--- Instructions for the task ---
Please copy exactly the lines from the top of the data through the line containing "[rev-vdW-DF2] orthorhombic carbon", and nothing else.

--- Supplied records ---
◇ ◇ ◇

[DFT-r2SCAN] tetragonal barium peroxide, (001)-oriented surface, 13.7 Å film: mean NN distance = 1.878 angstrom, slab thickness between the outermost nuclei = 11.76 angstrom, min. internuclear distance = 1.479 angstrom
[DFT-PBEsol] trigonal Co2NiSi6 (P-3m1), (11-20)-oriented surface, 5.7 Å film: mean NN distance = 2.288 angstrom, slab thickness between the outermost nuclei = 3.845 angstrom, min. internuclear distance = 2.272 angstrom
[DFT-PBEsol] LaCu2 (P6/mmm), (11-20) surface, 4.3 Å film: mean NN distance = 2.595 angstrom, slab thickness between the outermost nuclei = 2.103 angstrom, min. internuclear distance = 2.428 angstrom
[DFT-PBE] 2H-zinc sulfide, (11-20)-oriented surface, 7.7 Å film: mean NN distance = 2.293 angstrom, slab thickness between the outermost nuclei = 6.035 angstrom, min. internuclear distance = 2.265 angstrom
[DFT-PBEsol] CuPt-ordered Ga2AsSb (R3m), (11-20)-oriented surface, 4.2 Å film: mean NN distance = 2.458 angstrom, slab thickness between the outermost nuclei = 2.893 angstrom, min. internuclear distance = 2.402 angstrom
[DFT-PBEsol] tetragonal LaFe2P2 (I4/mmm), (101)-oriented surface, 3.6 Å film (remark: doubtful): mean NN distance = 2.320 angstrom, slab thickness between the outermost nuclei = 2.489 angstrom, min. internuclear distance = 2.158 angstrom
[DFT-PBE] orthorhombic WGeSi (Cmcm), (001)-oriented surface, 11.6 Å film: mean NN distance = 2.572 angstrom, slab thickness between the outermost nuclei = 9.901 angstrom, min. internuclear distance = 2.517 angstrom
[rev-vdW-DF2] orthorhombic carbon (Fmmm), two-dimensional structure, 4 layers: mean NN distance = 1.423 angstrom, thickness d from the bottommost to the topmost atom = 10.02 angstrom, mean interlayer distance = 3.339 angstrom
[rev-vdW-DF2] trigonal Ge2SbBiS5 (P3m1), two-dimensional structure, 2 layers: mean NN distance = 2.710 angstrom, thickness d from the bottommost to the topmost atom = 28.38 angstrom, mean interlayer distance = 15.53 angstrom
[DFT-PBEsol] Ca2N (R-3m), (11-20) surface, 3.6 Å film: mean NN distance = 2.182 angstrom, slab thickness between the outermost nuclei = 1.902 angstrom, min. internuclear distance = 2.182 angstrom
[DFT-PBEsol] orthorhombic CoNiAl2 (Pmc21), (010)-oriented surface, 14.8 Å film: mean NN distance = 2.350 angstrom, slab thickness between the outermost nuclei = 14.26 angstrom, min. internuclear distance = 2.228 angstrom
[DFT-PBE] tetragonal SnGeO4 (I41md), (110)-oriented surface, 7.0 Å film: mean NN distance = 1.908 angstrom, slab thickness between the outermost nuclei = 6.724 angstrom, min. internuclear distance = 1.823 angstrom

otherwise clean GaN(10-10), band of the bend of GaH bonded to three N (mixed with the skeletal bend at NH bonded to three Ga; one mode per cell) at the reacting site before the step H* + H* → H2(g) (at two bonded surface atoms (Ga-H and N-H)), 1.3 nm² cell / DFT-PBEsol (remark: not checked against measurements) / out-of-plane IR intensity per cell 5.2 km/mol
H-containing amorphous SiBCN (8 at.% H, simulated as Si28B24N54C8H10), reaction B-C + H2 → B-H + H-C of one molecule with one B-C bond, at one 1.55 Å bond picked as typical, with the attacked B bonded to 2 N and 1 C, and the leaving C to 2 B and 2 Si at angles of 99°, 111° and 118° to the bond, with the molecule beside it, before it reacts / r²SCAN+rVV10 (remark: the glass is a bond-switching model) / partial charge of the attacked boron from Bader analysis 2.18 e / atoms-in-molecules (AIM) net charge of the leaving carbon -2.74 e / partial charge (Bader) on the attacking H of the molecule -0.02 e / Bader effective charge of the H atom that undergoes transfer 0.00 e
H-Si(100)(2×1) with one Si-H bond on each dimer atom, recoil ejection of H from the surface, kick 25° from the outward normal at a random open azimuth to the H atom, which has 1 H-Si bond to the surface and is outermost, 1.18 nm² cell at 0 K / HSE06 on r²SCAN geometries (remark: the same calculation in r2SCAN missed its lab check on differences between elements' cohesive energies) / unrelaxed binding energy of H (cost of removal as a neutral atom, all atoms fixed) 3.49 eV
planar-constrained hexagonal h-AlN with 4.17% of the cations replaced by Sc, fully relaxed, single Al46Sc2N48 SQS / DFT-r2SCAN / unit-cell edge length a 3.311 Å / lattice constant c 4.157 Å
hydroxylated monoclinic ZrO2(-111), with 4.5 bridging OH per nm², surface O atom (bonded to 3 Zr, and to B of the adsorbate; 0.8 Å below the adsorbate-free surface's top heavy atom) beside reacted B2H6 (rearranged), coverage 0.75 per nm² / r²SCAN+rVV10 (remark: other products may be lower) / d_min(O–Zr) 2.30 Å / largest bond length d(O–Zr) 2.35 Å / length of the O-B bond to the adsorbed species 1.46 Å
O vacancy near an interface of the HfO2/SiO2/Si(001) stack, 0.5 Å into the amorphous SiO2 from interface 2, the first interface of SiO2 with HfO2, at a site bonded to 2 Hf + 1 Si / DFT-r2SCAN (remark: one site in one model; the defect moves or rebonds away from this site; the same calculation in HSE06 missed its lab check) / +2/0 CTL with respect to the VBM of Si 0.67 eV
dehydrated amorphous SiO2 surface exposing strained silicon atoms and bearing 1.4 free OH groups per square nanometer, Ta atom (bonded to 5 Cl, and to O of the surface) of intact adsorbed TaCl5, adsorbed at a surface density of 0.69 × 10¹⁴ per cm² / r²SCAN ΔSCF on r²SCAN+rVV10 geometries (remark: not checked against measurements; one small patch, and a learned potential made the glass; the surface is metastable, as it has a lower form; at best metastable, as a reacted form is lower; a bond of the surface opens; less sure for a transition metal in a compound) / Ta 4f7/2 core-level shift with respect to Ta bound to 5 Cl atoms in gaseous TaCl5 -2.32 eV / Ta 4f7/2 BE shift, initial-state part (reference: Ta bonded to 5 Cl in gas-phase TaCl5) -1.50 eV / final-state component ΔE_final of the Ta 4f7/2 shift from Ta bonded to 5 Cl in TaCl5 gas -0.82 eV
bare Cu(111), etch step NF3(g) → F (on 3 Cu) + NF2 (on 1 Cu) (NF3 breaking its N-F bond), 0.88 nm² cell / RPBE//r²SCAN+rVV10 (remark: not checked against measurements; a structure isn't fully relaxed) / energy barrier from the adsorbed state 0.52 eV / energy of the TS referenced to the separated reactants 0.80 eV / reverse reaction barrier 1.51 eV / largest cumulative energy rise between any state and a later one on the reaction pathway 0.80 eV
Al (Fm-3m, cubic), (111) cleavage with S replacing Al atoms at the fracture plane, Γ_S = 3.63 nm⁻² (1 per 4 primitive 2D cells), cell charge q = 0, cleaved between atomic planes spaced by 2.30 Å / DFT-r2SCAN (remark: not checked against measurements) / change in work of separation per S solute atom vs. the undoped crystal, without surface relaxation -1.08 eV / ideal cleavage strength (rigid separation) 8.49 GPa / relative change in peak traction with respect to the pure crystal -37.6 %
amorphous MoO3 slab with a surface OH density of 4.1 per nm², modeling the native oxide on molybdenum, reaction HfCp2Me2 → HfC12H16* (in which its Hf-C bond parts; HfCp2Me2 = bis(cyclopentadienyl)dimethylhafnium), 1.46 nm² periodic slab model / HSE06-D3(BJ)//r²SCAN+rVV10 (remark: not checked against measurements; one patch of a glass that a learned potential made) / energy change of reaction from isolated reactants to adsorbed products -3.88 eV
the second transition state in the aqueous cleavage of the Si-N bond of Si(OH)3-NHSiF3 (a cluster model of silicon nitride) by HF2⁻, 3 further explicit waters, etchant at 1 mol/L, associative path; at this point: 2 H transfers / B3LYP-D4/C-PCM / Si–N_LG distance (LG: leaving group) 1.745 Å / magnitude of the imaginary vibrational frequency 324 cm^-1
bare Au(111), ordered monolayer of the thiol C7H8S (R-SH → RS* + ½ H2, R = benzyl) / BEEF-vdW on rev-vdW-DF2 geometries (remark: this kind of calculation missed its lab check; without the metal adatoms that real thiolates bind; without the herringbone reconstruction) / molecular areal density of lowest energy per molecule (candidates 3.43, 3.92 and 4.58) 4.58 molecules/nm²
reaction Mo(N(CH3)2)2* + O* → Mo(CH3NCH2)(N(CH3)2)* + OH* on Mo(110) / optB88-vdW//rev-vdW-DF2 (remark: this method puts whole depositions too far uphill) / reaction energy E_rxn, non-interacting separate adsorbates 0.48 eV
gas-phase dissociative ionization e⁻ + ZrCp(NH2)2 → Zr(NH2)2⁺ + Cp + 2 e⁻ / PBE0-D3(BJ)//ωB97X-D3(BJ) (remark: not checked against measurements) / thermodynamic threshold energy at 0 K 10.46 eV
Al at the Ru(0001)/TiN(111) coincidence interface with Ti-terminated TiN, 1 solute per 1.01 nm², 16:13 surface unit cell match, twist angle 13.9°, TiN strain 0.3% and 0.3% / DFT-r2SCAN (remark: not checked against measurements; an idealized interface, with no sites tried inside the TiN; the conductor would break within itself first) / ΔE_seg (free surface) for a solute moving from a bulk Ru substitutional site onto the TiN fracture surface, negative if bound 0.72 eV
reaction Ni(tmeda)Cl2* → NiCl2* + tmeda* on Al/Ni-terminated NiAl(110), tmeda: tetramethylethylenediamine / r²SCAN+rVV10//rev-vdW-DF2 (remark: this method puts whole depositions too far uphill; may be bound too weakly, as this method favours another spin) / reaction energy E_rxn, non-interacting separate adsorbates -0.40 eV
gas-phase reaction NbCl4(NCO) → NbCl4 + NCO / CCSD(T)//PBE0-D3(BJ) (remark: not checked against measurements) / bond dissociation enthalpy, ΔH_298 305.0 kJ/mol
gas-phase dissociation W(tBu)F5⁻ → WF5⁻ + tBu / ωB97M-V//ωB97X-D3(BJ) (remark: not checked against measurements) / dissociation energy at 0 K 2.22 eV
the gas-phase reaction WCl6 + H2O → WCl5(OH) + HCl / transition-state theory on r²SCAN-D4//PBE0-D3(BJ) (remark: not checked against measurements; the barrier from the reactants' complex may be much higher) / lg(k′/s⁻¹) at 200 °C and 100 Pa coreactant partial pressure, pseudo-first-order -5.5 / lg(k′/s⁻¹) at 300 °C and 100 Pa coreactant partial pressure, pseudo-first-order -4.0 / lg(k′/s⁻¹) at 400 °C and 100 Pa coreactant partial pressure, pseudo-first-order -2.8
amorphous InGaZnO4 cooled from the melt at 270 K/ps, O atom (bonded to 3 In at 2.05 to 2.10 Å), pristine structure from quench run 1 / DFT-r2SCAN (remark: such values missed their lab check; a learned potential made the glass) / ¹⁷O quadrupolar coupling constant C_Q 4.12 MHz / EFG tensor asymmetry 0.77
β-Si3N4(0001) with 6.0 × 10¹⁴ NH2/cm² and 6.0 × 10¹⁴ NH/cm², etch step (*N)2(*NH)SiBr + H2O(g) → (*N)2SiBr(OH)···*NH2 (H2O adding across the Si-N back bond (to *NH)), lateral cell size: 1.50 nm² / HSE06-D3(BJ)//r²SCAN+rVV10 (remark: r2SCAN+rVV10 missed its lab check on barriers; a lower path may exist; other bonds change too; the product isn't quite the equation's) / E_a,rev 2.73 eV
aqueous-phase breaking of the Ge-Cl bond of Ge(OH)3-Cl by the F⁻ ion, 3 added explicit waters, c(etchant) = 1 mol/L, along the associative path / r²SCAN-D4/SMD//B3LYP-D4 (remark: this method missed its lab check) / free energy of the pre-reaction complex with respect to the isolated reactants at 25 °C 0.0 kJ/mol / ΔG_TS1 relative to the sum of the isolated reactants (Ge–F bond making, T = 25 °C) 14.1 kJ/mol / relative Gibbs energy of the intermediate adduct (25 °C, separated reactants taken as zero) -20.9 kJ/mol / G_rel(TS2) at 25 °C (Ge–Cl bond rupture, isolated reactants = 0) -12.4 kJ/mol / ΔG(separated reactants → product complex) at 25 °C -25.7 kJ/mol
Si2Cl6 adsorbed on Si-terminated hexagonal MoSi2(10-11) / r²SCAN+rVV10//rev-vdW-DF2 (remark: the same calculation in rev-vdW-DF2 missed its lab check on binding energies) / ΔG_ads (harmonic approximation, 200 °C, 10 Pa) 0.74 eV / ΔG_ads (harmonic approximation, 300 °C, 10 Pa) 1.00 eV / ΔG_ads (harmonic approximation, 400 °C, 10 Pa) 1.25 eV
neutral K atom interacting with a second neutral K atom in vacuum, different orbitals for different spins, lowest state found / scalar-relativistic CCSD(T) (remark: unlike r2SCAN's) / number of spin-up minus spin-down electrons with the atoms 0.2 Å apart 4 / number of spin-up minus spin-down electrons with the atoms 0.25 Å apart 0.00
second intermediate species in hydrolytic Si–N bond scission aided by H3PO4 in Si(NH2)(OH)2-N(SiH3)2 (a molecular model of silicon nitride) in aqueous medium, 3 further explicit waters, etchant at 1 mol/L, associative path; at this point: adduct / B3LYP-D4/C-PCM / Si–N_LG distance (LG: leaving group) 1.759 Å
a-Ta2O5 (4.7 OH/nm²), reaction [C6H6N]* + MoCl5 → Cl* + [C6H6N]MoCl4 at a full inhibitor layer of aniline (bound by aniline + OH* → C6H6N* + H2O; 3.9 per nm²), less one molecule per cell,, 10 Pa gas pressure, 1.27 nm² cell / transition-state theory on r²SCAN+rVV10 (remark: not checked against measurements; an unconfirmed saddle; one patch of a glass that a learned potential made; the adsorbed precursor is ionized, so this holds only at about one per cell; the slab has a lower form; with estimated vibrations) / Arrhenius activation energy of the reaction from the adsorbed state at 400 °C 0.45 eV / log10 of the attempt frequency for reaction from the adsorbed state in s⁻¹ at 400 °C 12.0 / log10 of the forward rate constant from the adsorbed state (s⁻¹) at 400 °C 8.6
bixbyite In2O3, (O_i + O_i) complex, charge 0, atom: O with 1 O at 1.49 Å and 3 In at 2.13 to 2.22 Å, bonded to the defect's own O / PBEsol ΔSCF on r²SCAN geometries (remark: such values missed their lab check) / ΔE_B(O 1s) relative to the perfect crystal 2.07 eV
N2 adsorbate on Al3Ta(110), Al-terminated / rev-vdW-DF2 / adsorption zero-point energy difference, adsorbed minus free state 0.03 eV / adsorbate net charge from Bader charge analysis -2.76 e / work-function difference between the surface with and without the adsorbate, one adsorbate per 1.4 nm² 0.08 eV / highest harmonic vibrational frequency of the adsorbate 720 cm^-1
amorphous phase of In-Ga-Zn-O with 1:3:6 cation stoichiometry, O atom (bonded to 1 Ga and 2 Zn; to 1 Ga and 3 Zn without the defect; 3.91 Å from the defect) at interstitial H (charge +1; as a hydroxyl; nearest metals Ga at 2.4 Å, In at 2.6 Å, In at 2.6 Å, Zn at 2.7 Å and Zn at 2.9 Å) / HSE06 on r²SCAN geometries (remark: such values missed their lab check; a learned potential made the glass) / ¹⁷O quadrupolar coupling constant C_Q 5.15 MHz
single Mg atom on suspended monolayer h-BN with a six-atom nanopore (one ring missing), 6 rim atoms each saturated by one H / r²SCAN+rVV10 (remark: this method missed its lab check) / binding energy at the most stable site, relative to the free atom (positive = bound) 0.16 eV / E_TS (through-sheet penetration, free atom = 0) 1.74 eV / energy change on moving one Mg atom from the bulk to its most stable site 1.65 eV / energy of the penetration transition state referenced to bulk Mg 3.55 eV / energy at the most stable site relative to an adatom on the pristine sheet -0.02 eV / energy of the penetration transition state referenced to the adatom on the pristine sheet 1.88 eV
amorphous phase of In-Ga-Zn-O with 1:2:1 cation stoichiometry, O atom (neighbours Ga at 1.79 Å (which has 3 O), Ga at 1.84 Å (4 O), Ga at 2.01 Å (5 O); 2.57 Å from the defect) at an O vacancy (charge +1; the missing O was bonded to 2 Ga and 1 Zn; nearest metals Ga at 1.9 Å, Zn at 1.9 Å, Ga at 1.9 Å, Ga at 3.1 Å and Ga at 3.3 Å) / HSE06 on r²SCAN geometries (remark: a learned potential made the glass; the structure isn't a minimum in HSE06; this form is never the stable one in HSE06) / site-projected s spin magnetisation (PAW sphere) 0.004 electrons / p spin population ρ_p inside the atom's PAW sphere 0.059 electrons
fluorinated (-111) face of monoclinic-phase HfO2 carrying 18.3 fluorine atoms per square nanometer, Si atom (bonded to 2 N and 2 C) of intact adsorbed SiMe2(NMe2)2, adsorbed at a surface density of 0.76 × 10¹⁴ per cm² / HSE06 ΔSCF on r²SCAN+rVV10 geometries (remark: its lab check passed, but had no case like this; the surface is metastable, as it has a lower form; a bond of the surface opens) / Si 2p3/2 BE (vs. E_vac of the adsorbate-free surface, one-point calibration to experiment) 109.05 eV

◇ ◇ ◇

--- Output of the task ---
[DFT-r2SCAN] tetragonal barium peroxide, (001)-oriented surface, 13.7 Å film: mean NN distance = 1.878 angstrom, slab thickness between the outermost nuclei = 11.76 angstrom, min. internuclear distance = 1.479 angstrom
[DFT-PBEsol] trigonal Co2NiSi6 (P-3m1), (11-20)-oriented surface, 5.7 Å film: mean NN distance = 2.288 angstrom, slab thickness between the outermost nuclei = 3.845 angstrom, min. internuclear distance = 2.272 angstrom
[DFT-PBEsol] LaCu2 (P6/mmm), (11-20) surface, 4.3 Å film: mean NN distance = 2.595 angstrom, slab thickness between the outermost nuclei = 2.103 angstrom, min. internuclear distance = 2.428 angstrom
[DFT-PBE] 2H-zinc sulfide, (11-20)-oriented surface, 7.7 Å film: mean NN distance = 2.293 angstrom, slab thickness between the outermost nuclei = 6.035 angstrom, min. internuclear distance = 2.265 angstrom
[DFT-PBEsol] CuPt-ordered Ga2AsSb (R3m), (11-20)-oriented surface, 4.2 Å film: mean NN distance = 2.458 angstrom, slab thickness between the outermost nuclei = 2.893 angstrom, min. internuclear distance = 2.402 angstrom
[DFT-PBEsol] tetragonal LaFe2P2 (I4/mmm), (101)-oriented surface, 3.6 Å film (remark: doubtful): mean NN distance = 2.320 angstrom, slab thickness between the outermost nuclei = 2.489 angstrom, min. internuclear distance = 2.158 angstrom
[DFT-PBE] orthorhombic WGeSi (Cmcm), (001)-oriented surface, 11.6 Å film: mean NN distance = 2.572 angstrom, slab thickness between the outermost nuclei = 9.901 angstrom, min. internuclear distance = 2.517 angstrom
[rev-vdW-DF2] orthorhombic carbon (Fmmm), two-dimensional structure, 4 layers: mean NN distance = 1.423 angstrom, thickness d from the bottommost to the topmost atom = 10.02 angstrom, mean interlayer distance = 3.339 angstrom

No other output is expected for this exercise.